TASK REQUIREMENTS —
If a line of the material contains "energy", copy it.

----------------------------------------

Computed values

- monoclinic Ca4LuO(BO3)3 in #8: r2SCAN (remark: without LO-TO splitting) highest-frequency Γ mode without LO–TO splitting 1363 cm⁻¹
- CsCuZrSe3 in Cmcm: r2SCAN+rVV10 (remark: without LO-TO splitting) highest-frequency Γ mode without LO–TO splitting 233 cm⁻¹
- Sr(AsF6)(BF4) in Pnma: r2SCAN (remark: has imaginary modes; without LO-TO splitting) highest-frequency Γ mode without LO–TO splitting 1120 cm⁻¹
- rhombohedral RbBiF6 in #148: r2SCAN (remark: without LO-TO splitting) highest-frequency Γ mode without LO–TO splitting 553 cm⁻¹
- monoclinic LaPN2 in #15: r2SCAN (remark: without LO-TO splitting) highest-frequency Γ mode without LO–TO splitting 990 cm⁻¹
- hexagonal W2MoS6 in #187: r2SCAN+rVV10 (remark: without LO-TO splitting) highest-frequency Γ mode without LO–TO splitting 473 cm⁻¹
- monoclinic Ba3Si2As4 in #15: r2SCAN+rVV10 (remark: without LO-TO splitting) highest-frequency Γ mode without LO–TO splitting 447 cm⁻¹
- hexagonal Ba6Nd2Ti4O17 in #194: r2SCAN (remark: has imaginary modes; without LO-TO splitting) highest-frequency Γ mode without LO–TO splitting 891 cm⁻¹
- monoclinic Ba3AsN in #12: r2SCAN+rVV10 (remark: has imaginary modes; without LO-TO splitting) highest-frequency Γ mode without LO–TO splitting 465 cm⁻¹
- monoclinic Cu3POSe3 in #8: r2SCAN (remark: without LO-TO splitting) highest-frequency Γ mode without LO–TO splitting 998 cm⁻¹
- orthorhombic FeGaF5 in #71: r2SCAN+U (remark: has imaginary modes; without LO-TO splitting) highest-frequency Γ mode without LO–TO splitting 659 cm⁻¹
- Ti3O in P-31c: r2SCAN (remark: without LO-TO splitting) highest-frequency Γ mode without LO–TO splitting 495 cm⁻¹
- hexagonal YbHg3 in #194: r2SCAN (remark: without LO-TO splitting) highest-frequency Γ mode without LO–TO splitting 104 cm⁻¹
- monoclinic C2H8Co2O8P2 in #14: r2SCAN+rVV10 (remark: without LO-TO splitting) highest-frequency Γ mode without LO–TO splitting 3593 cm⁻¹
- cubic Cs2ZnOs(CN)6 in #225: r2SCAN (remark: has imaginary modes; without LO-TO splitting) highest-frequency Γ mode without LO–TO splitting 2212 cm⁻¹
- trigonal Na6OSe2 in #164: r2SCAN (remark: has imaginary modes; without LO-TO splitting) highest-frequency Γ mode without LO–TO splitting 401 cm⁻¹
- pekovite (SrSi2B2O8): r2SCAN (remark: without LO-TO splitting) highest-frequency Γ mode without LO–TO splitting 1175 cm⁻¹
- tetragonal SnRuSbO6 in #102: r2SCAN (remark: without LO-TO splitting) highest-frequency Γ mode without LO–TO splitting 756 cm⁻¹
- MgW4O12 in P-42m: r2SCAN+U (remark: has imaginary modes; without LO-TO splitting) highest-frequency Γ mode without LO–TO splitting 921 cm⁻¹
- monoclinic V3S4 in #12: r2SCAN (remark: without LO-TO splitting) highest-frequency Γ mode without LO–TO splitting 386 cm⁻¹
- SrYAgS3 in Cmcm: r2SCAN (remark: has imaginary modes; without LO-TO splitting) highest-frequency Γ mode without LO–TO splitting 296 cm⁻¹
- orthorhombic SrPdIn in #62: r2SCAN (remark: without LO-TO splitting) highest-frequency Γ mode without LO–TO splitting 146 cm⁻¹
- ScV(PO4)2 in C2/m: r2SCAN+U (remark: without LO-TO splitting) highest-frequency Γ mode without LO–TO splitting 1158 cm⁻¹
- orthorhombic K3Na4Si3(BF4)F18 in #44: r2SCAN (remark: has imaginary modes; without LO-TO splitting) highest-frequency Γ mode without LO–TO splitting 1105 cm⁻¹
- L12 ScIn3: r2SCAN (remark: without LO-TO splitting) highest-frequency Γ mode without LO–TO splitting 191 cm⁻¹
- tetragonal BaSrCu2S2F2 in #99: r2SCAN (remark: without LO-TO splitting) highest-frequency Γ mode without LO–TO splitting 310 cm⁻¹
- double perovskite Ba2HoSbO6: r2SCAN (remark: without LO-TO splitting) highest-frequency Γ mode without LO–TO splitting 764 cm⁻¹
- triclinic Mn4GaAl in #2: r2SCAN (remark: without LO-TO splitting) highest-frequency Γ mode without LO–TO splitting 315 cm⁻¹
- orthorhombic Sr5As2OSe in #36: r2SCAN+rVV10 (remark: without LO-TO splitting) highest-frequency Γ mode without LO–TO splitting 404 cm⁻¹
- monoclinic NiTi2O2(PO4)2 in #14: r2SCAN+U (remark: without LO-TO splitting) highest-frequency Γ mode without LO–TO splitting 1146 cm⁻¹
- tetragonal Ba4SrTe5 in #139: r2SCAN+rVV10 (remark: without LO-TO splitting) highest-frequency Γ mode without LO–TO splitting 134 cm⁻¹
- BPSe4 in I222: r2SCAN+rVV10 (remark: without LO-TO splitting) highest-frequency Γ mode without LO–TO splitting 648 cm⁻¹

DFT results

* PtGeS [Pca2_1]: HSE06 hybrid DFT net magnetic moment μ 0.0 μB per atom
* Cd4Te2SeS [I-42m]: strained cells' levels (r2SCAN, without spin-orbit coupling) hole deformation potential Ξh 1.9 eV
* Y3PdO [Cmcm]: r2SCAN, harmonic lowest zone-centre optical mode frequency calculated with r2SCAN (negative if imaginary) 66 1/cm, highest q = 0 phonon frequency from the analytic part of the r2SCAN dynamical matrix 302 1/cm, ω_min at cell-doubling q-points (r2SCAN, negative if imaginary) 8 1/cm, frequency of the most unstable phonon mode from r2SCAN (negative, or 0 if all modes are stable) 0 1/cm, maximum phonon frequency (r2SCAN) 324 1/cm, average phonon frequency (r2SCAN) 152 1/cm
* MgMnZr2O6 [R3]: HSE06 hybrid DFT calculated energy gap 4.6 eV
* Cd4GeSe6 [Cc]: r2SCAN meta-GGA theoretical density 5.54 g/cm3, decomposition energy (negative if stable) 8 meV/atom, cohesive energy of the solid 2.75 eV per atom [experiment: density = 5.57 g/cm³ (monoclinic, directly measured density)]
* Y2MnFeO6 [P21/c]: r2SCAN+U EFM − E_min (minimum over collinear and non-collinear orders) 80 meV per magnetic atom
* Al2Si2O7 [C2/c]: r2SCAN meta-GGA net magnetic moment μ 0.0 μB per atom
* GeIrS(100) slab [P2_1/c]: r2SCAN meta-GGA surface energy 0.8 J/m2
* MgNi2Sn2 [Pmmn], (010) surface, no spin: r2SCAN meta-GGA surface energy 1.0 J/m2
* La6Ga11TaO28 [C2]: r2SCAN meta-GGA E_form -2.8 eV per atom
* Cu2MgSiS4 [Pmn2_1]: r2SCANh static dielectric constant ε0 8
* Sr2Ru3O10(100) slab [C2]: r2SCAN meta-GGA ionization energy 4.2 eV
* La2Ti2O7 [P2_1]: HSE06 hybrid DFT net magnetic moment μ 0.0 μB per atom
* Ca3Ni2Sn7 [Cmmm]: DFT (PBEsol) modulus of rigidity 22 GPa, elastic modulus (E) 60 GPa
* SbAsS3 [Pnma]: HSE06+D3 net magnetic moment μ 0.0 μB per atom
* Ba4Ta25O40 [P2/m]: r2SCAN meta-GGA E_form -2.7 eV per atom
* SrIn2As2 [P6_3/mmc]: HSE06 hybrid DFT calculated energy gap 0.3 eV
* WZnAl2 [I4/mmm]: r2SCAN meta-GGA modulus of rigidity 120 GPa, elastic modulus (E) 290 GPa
* Zn3BeS4 [I-42m]: r2SCANh ε∞ 5.13, frequency of the lowest-lying optic mode at the zone centre 106 1/cm, highest optical phonon frequency for q → 0 including the nonanalytic term 555 1/cm
* InSn2Br5 [I4/mcm], (001) surface: r2SCAN+rVV10 surface energy 0.2 J/m2
* SrSCl [Immm]: r2SCAN's bands fitted to HSE06's (with spin-orbit coupling) band gap used in the calculation (HSE06 with spin-orbit coupling) 3.18 eV
* wurtzite-derived MgGeN2, temperature: 300, mass of: Mg, mass: 72.6: Boltzmann equation in r2SCAN, with Mg's mass set to 72.6 wave-like tunneling fraction of the lattice thermal conductivity at 300 K from the Boltzmann transport equation in r2SCAN with the mass of one element altered 0.41 %, four-phonon contribution to the total scattering rate of heat-carrying phonons at 300 K with one element's mass modified (BTE, r2SCAN) 2.6 %, Λ50 at 300 K (phonon BTE, r2SCAN, mass of one element changed) 326.4 nm, a-axis lattice thermal conductivity κ_lat at 300 K with mass substitution on one element (r2SCAN, phonon BTE) 50.02 W m-1 K-1, b-axis lattice thermal conductivity at 300 K (BTE, r2SCAN) with the atomic mass of one element changed 51.57 W m-1 K-1, κL along c at 300 K (r2SCAN BTE, mass of one atomic species changed) 53.15 W m-1 K-1
* Ti2V2C3 [C2/m]: r2SCAN meta-GGA intrinsic resistivity at 300 K 19 uOhm cm
* Cu3AsSe3S [Cm], gap: HSE06, wavelength: 193, period: 100, width: 30, height: 150: an index that was given by hand (remark: with an index that was given by hand) wire-grid polarizer extinction ratio at 193 nm 23.4 dB, optical transmission through the wire-grid polarizer (WGP) at 193 nm 31 %, refractive index n of the film at 193 nm 1.95, film extinction coefficient at 193 nm 2.30
* Mg4TeSe3 [R3m]: r2SCAN meta-GGA theoretical density 3.42 g/cm3, decomposition energy (negative if stable) 24 meV/atom, cohesive energy of the solid 3.43 eV per atom
* Ce5Ti2O12(310) slab [C2/m]: r2SCAN meta-GGA E_vac − EF 3.4 eV
* BiMg2O2(PO4) [Pnma]: r2SCAN meta-GGA ε∞ 3.31, frequency of the lowest-lying optic mode at the zone centre 43 1/cm, highest optical phonon frequency for q → 0 including the nonanalytic term 1149 1/cm
* ZnGaPS(01-15) slab [R3m]: r2SCAN meta-GGA (remark: may be polar) surface energy 1.0 J/m2
* wurtzite MgSe [P63mc]: strained cells' levels (r2SCAN, without spin-orbit coupling) deformation potential Ξ of the conduction band 3.3 eV
* Ba2BiTaO6 [C2/m]: r2SCAN meta-GGA (remark: without LO-TO splitting) top zone-centre optical mode 774 1/cm
* Ba3Ge2As4 [P2_1/c]: r2SCAN+rVV10 E_form -1.0 eV per atom
* Mo3N2 [R-3m]: r2SCAN meta-GGA electric field gradient Vzz at the N site 0.60 10²¹ V/m², field-gradient asymmetry (Vxx − Vyy)/Vzz at the N nucleus 0.00, position of the highest-frequency N-14 NQR line 0.223 MHz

----------------------------------------

OUTPUT —
* MgMnZr2O6 [R3]: HSE06 hybrid DFT calculated energy gap 4.6 eV
* Cd4GeSe6 [Cc]: r2SCAN meta-GGA theoretical density 5.54 g/cm3, decomposition energy (negative if stable) 8 meV/atom, cohesive energy of the solid 2.75 eV per atom [experiment: density = 5.57 g/cm³ (monoclinic, directly measured density)]
* GeIrS(100) slab [P2_1/c]: r2SCAN meta-GGA surface energy 0.8 J/m2
* MgNi2Sn2 [Pmmn], (010) surface, no spin: r2SCAN meta-GGA surface energy 1.0 J/m2
* Sr2Ru3O10(100) slab [C2]: r2SCAN meta-GGA ionization energy 4.2 eV
* SrIn2As2 [P6_3/mmc]: HSE06 hybrid DFT calculated energy gap 0.3 eV
* InSn2Br5 [I4/mcm], (001) surface: r2SCAN+rVV10 surface energy 0.2 J/m2
* Mg4TeSe3 [R3m]: r2SCAN meta-GGA theoretical density 3.42 g/cm3, decomposition energy (negative if stable) 24 meV/atom, cohesive energy of the solid 3.43 eV per atom
* ZnGaPS(01-15) slab [R3m]: r2SCAN meta-GGA (remark: may be polar) surface energy 1.0 J/m2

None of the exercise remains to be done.